- **What is expected**
Print each record below word for word.

(Stored data)
------------------------------
Relaxed structures: P4/nmm Bi2OS2(001) on Pm-3m SrTiO3(100)

1 cell of Bi2OS2(001) on 1 of SrTiO3(100), with [010] along [010]; the film is strained by −1.2% and −1.2% in the plane and +1.2% along its normal. The learned potential PET-MAD placed the film on the substrate, for up to three pairs of terminations. DFT then relaxed up to 6 Å on each side of the interface, with the rest of the substrate held and the rest of the film rigid, and the same atoms of each slab alone.

The interface (8 Bi, 19 O, 8 S, 5 Sr and 5 Ti atoms), relaxed in r2SCAN+rVV10:
45
Lattice="3.902 0 0 0 3.902 0 0 0 60.48" pbc="T T F"
O 1.948 1.948 7.865
Sr 0.004 0.002 8.073
O 3.901 1.949 9.811
Ti 1.952 1.952 9.765
O 1.95 3.9 9.81
Sr 0.002 0.001 11.819
O 1.95 1.949 11.776
O 1.951 0 13.711
O 0 1.951 13.711
Ti 1.951 1.951 13.711
Sr 0 0 15.662
O 1.951 1.951 15.662
O 1.951 0 17.613
O 0 1.951 17.613
Ti 1.951 1.951 17.613
Sr 0 0 19.564
O 1.951 1.951 19.564
O 0.009 1.944 21.507
Ti 1.929 1.971 21.5
O 1.959 3.894 21.507
Sr 3.873 0.027 23.513
O 1.969 1.934 23.457
Ti 1.89 2.012 25.345
O 0.026 1.932 25.383
O 1.97 3.876 25.383
Bi 3.898 0.004 27.934
S 1.964 1.939 27.967
S 0.008 3.895 30.436
Bi 1.961 1.943 31.786
O 0.009 1.943 33.059
O 1.96 3.894 33.057
Bi 0.009 3.893 34.331
S 1.96 1.943 35.71
Bi 1.963 1.945 38.22
S 0.014 3.895 38.636
S 1.958 1.941 41.574
Bi 0.007 3.893 41.99
S 0.008 3.893 44.5
Bi 1.961 1.943 45.878
O 1.96 3.894 47.149
O 0.009 1.943 47.151
Bi 0.009 3.893 48.422
S 1.961 1.944 49.782
Bi 1.954 1.946 52.275
S 0.015 3.897 52.68

The strained slab of P4/nmm Bi2OS2(001) alone (8 Bi, 4 O and 8 S atoms), relaxed in r2SCAN+rVV10:
20
Lattice="3.902 0 0 0 3.902 0 0 0 38.4" pbc="T T F"
S 1.972 1.94 6.622
Bi 0.01 3.892 7.028
S 0.015 3.889 9.523
Bi 1.967 1.938 10.884
O 0.016 1.937 12.157
O 1.966 3.889 12.155
Bi 0.016 3.888 13.428
S 1.967 1.938 14.808
Bi 1.969 1.939 17.318
S 0.02 3.889 17.733
S 1.965 1.936 20.672
Bi 0.013 3.888 21.088
S 0.014 3.888 23.597
Bi 1.967 1.938 24.975
O 0.016 1.937 26.248
O 1.966 3.889 26.246
Bi 0.016 3.888 27.52
S 1.967 1.939 28.88
Bi 1.96 1.941 31.373
S 0.021 3.891 31.778

The interface (8 Bi, 19 O, 8 S, 5 Sr and 5 Ti atoms), relaxed in r2SCAN+rVV10:
45
Lattice="3.902 0 0 0 3.902 0 0 0 60.48" pbc="T T F"
O 1.989 0.035 7.556
O 0.046 1.979 7.562
Ti 1.89 1.905 7.65
Sr 3.867 3.886 9.39
O 1.97 1.957 9.491
O 1.979 0.001 11.442
O 0.022 1.952 11.441
Ti 1.908 1.948 11.458
Sr 0 0 13.38
O 1.951 1.951 13.38
O 1.951 0 15.331
O 0 1.951 15.331
Ti 1.951 1.951 15.331
Sr 0 0 17.282
O 1.951 1.951 17.282
O 1.951 0 19.233
O 0 1.951 19.233
Ti 1.951 1.951 19.233
Sr 3.901 0 21.14
O 1.952 1.951 21.178
O 1.951 0 23.128
O 0.001 1.951 23.128
Ti 1.95 1.949 23.173
Sr 3.901 3.901 24.871
O 1.952 1.951 25.103
S 0.002 3.9 27.875
Bi 1.952 1.949 28.069
S 1.953 1.948 30.576
Bi 0.003 3.899 31.949
O 0.002 1.948 33.22
O 1.954 3.899 33.222
Bi 1.954 1.947 34.493
S 0.003 3.899 35.873
Bi 0.006 3.901 38.383
S 1.958 1.949 38.798
S 0.001 3.897 41.737
Bi 1.951 1.947 42.153
S 1.952 1.947 44.662
Bi 0.003 3.899 46.04
O 0.002 1.948 47.311
O 1.954 3.899 47.313
Bi 1.954 1.947 48.585
S 0.003 3.901 49.945
Bi 3.898 0 52.438
S 1.959 1.951 52.843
------------------------------
- **Result of the task**
Relaxed structures: P4/nmm Bi2OS2(001) on Pm-3m SrTiO3(100)

1 cell of Bi2OS2(001) on 1 of SrTiO3(100), with [010] along [010]; the film is strained by −1.2% and −1.2% in the plane and +1.2% along its normal. The learned potential PET-MAD placed the film on the substrate, for up to three pairs of terminations. DFT then relaxed up to 6 Å on each side of the interface, with the rest of the substrate held and the rest of the film rigid, and the same atoms of each slab alone.

The interface (8 Bi, 19 O, 8 S, 5 Sr and 5 Ti atoms), relaxed in r2SCAN+rVV10:
45
Lattice="3.902 0 0 0 3.902 0 0 0 60.48" pbc="T T F"
O 1.948 1.948 7.865
Sr 0.004 0.002 8.073
O 3.901 1.949 9.811
Ti 1.952 1.952 9.765
O 1.95 3.9 9.81
Sr 0.002 0.001 11.819
O 1.95 1.949 11.776
O 1.951 0 13.711
O 0 1.951 13.711
Ti 1.951 1.951 13.711
Sr 0 0 15.662
O 1.951 1.951 15.662
O 1.951 0 17.613
O 0 1.951 17.613
Ti 1.951 1.951 17.613
Sr 0 0 19.564
O 1.951 1.951 19.564
O 0.009 1.944 21.507
Ti 1.929 1.971 21.5
O 1.959 3.894 21.507
Sr 3.873 0.027 23.513
O 1.969 1.934 23.457
Ti 1.89 2.012 25.345
O 0.026 1.932 25.383
O 1.97 3.876 25.383
Bi 3.898 0.004 27.934
S 1.964 1.939 27.967
S 0.008 3.895 30.436
Bi 1.961 1.943 31.786
O 0.009 1.943 33.059
O 1.96 3.894 33.057
Bi 0.009 3.893 34.331
S 1.96 1.943 35.71
Bi 1.963 1.945 38.22
S 0.014 3.895 38.636
S 1.958 1.941 41.574
Bi 0.007 3.893 41.99
S 0.008 3.893 44.5
Bi 1.961 1.943 45.878
O 1.96 3.894 47.149
O 0.009 1.943 47.151
Bi 0.009 3.893 48.422
S 1.961 1.944 49.782
Bi 1.954 1.946 52.275
S 0.015 3.897 52.68

The strained slab of P4/nmm Bi2OS2(001) alone (8 Bi, 4 O and 8 S atoms), relaxed in r2SCAN+rVV10:
20
Lattice="3.902 0 0 0 3.902 0 0 0 38.4" pbc="T T F"
S 1.972 1.94 6.622
Bi 0.01 3.892 7.028
S 0.015 3.889 9.523
Bi 1.967 1.938 10.884
O 0.016 1.937 12.157
O 1.966 3.889 12.155
Bi 0.016 3.888 13.428
S 1.967 1.938 14.808
Bi 1.969 1.939 17.318
S 0.02 3.889 17.733
S 1.965 1.936 20.672
Bi 0.013 3.888 21.088
S 0.014 3.888 23.597
Bi 1.967 1.938 24.975
O 0.016 1.937 26.248
O 1.966 3.889 26.246
Bi 0.016 3.888 27.52
S 1.967 1.939 28.88
Bi 1.96 1.941 31.373
S 0.021 3.891 31.778

The interface (8 Bi, 19 O, 8 S, 5 Sr and 5 Ti atoms), relaxed in r2SCAN+rVV10:
45
Lattice="3.902 0 0 0 3.902 0 0 0 60.48" pbc="T T F"
O 1.989 0.035 7.556
O 0.046 1.979 7.562
Ti 1.89 1.905 7.65
Sr 3.867 3.886 9.39
O 1.97 1.957 9.491
O 1.979 0.001 11.442
O 0.022 1.952 11.441
Ti 1.908 1.948 11.458
Sr 0 0 13.38
O 1.951 1.951 13.38
O 1.951 0 15.331
O 0 1.951 15.331
Ti 1.951 1.951 15.331
Sr 0 0 17.282
O 1.951 1.951 17.282
O 1.951 0 19.233
O 0 1.951 19.233
Ti 1.951 1.951 19.233
Sr 3.901 0 21.14
O 1.952 1.951 21.178
O 1.951 0 23.128
O 0.001 1.951 23.128
Ti 1.95 1.949 23.173
Sr 3.901 3.901 24.871
O 1.952 1.951 25.103
S 0.002 3.9 27.875
Bi 1.952 1.949 28.069
S 1.953 1.948 30.576
Bi 0.003 3.899 31.949
O 0.002 1.948 33.22
O 1.954 3.899 33.222
Bi 1.954 1.947 34.493
S 0.003 3.899 35.873
Bi 0.006 3.901 38.383
S 1.958 1.949 38.798
S 0.001 3.897 41.737
Bi 1.951 1.947 42.153
S 1.952 1.947 44.662
Bi 0.003 3.899 46.04
O 0.002 1.948 47.311
O 1.954 3.899 47.313
Bi 1.954 1.947 48.585
S 0.003 3.901 49.945
Bi 3.898 0 52.438
S 1.959 1.951 52.843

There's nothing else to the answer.